YOUR TASK: Would you please output the lines of the data below from the one containing "ΔEv (In₀.₆₈₇₅Ga₀.₃₁₂₅P relative" to the end, exactly and with nothing added?

GIVEN DATA:
# Output of a DFT surrogate (not simulated directly)

In0.6875Ga0.3125P/In0.875Ga0.125As0.125P0.875 on GaAs(110)
functional: ML-HSE06+SOC
remark: this method failed a lab check
ΔEv (In₀.₆₈₇₅Ga₀.₃₁₂₅P relative to In₀.₈₇₅Ga₀.₁₂₅As₀.₁₂₅P₀.₈₇₅): -0.18 eV

GaAs0.875P0.125/AlAs0.8125Sb0.1875 on GaAs(001)
functional: ML-HSE06+SOC
remark: this method failed a lab check
ΔEc (AlAs₀.₈₁₂₅Sb₀.₁₈₇₅ relative to GaAs₀.₈₇₅P₀.₁₂₅): -0.05 eV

COMPLETED TASK:
ΔEv (In₀.₆₈₇₅Ga₀.₃₁₂₅P relative to In₀.₈₇₅Ga₀.₁₂₅As₀.₁₂₅P₀.₈₇₅): -0.18 eV

GaAs0.875P0.125/AlAs0.8125Sb0.1875 on GaAs(001)
functional: ML-HSE06+SOC
remark: this method failed a lab check
ΔEc (AlAs₀.₈₁₂₅Sb₀.₁₈₇₅ relative to GaAs₀.₈₇₅P₀.₁₂₅): -0.05 eV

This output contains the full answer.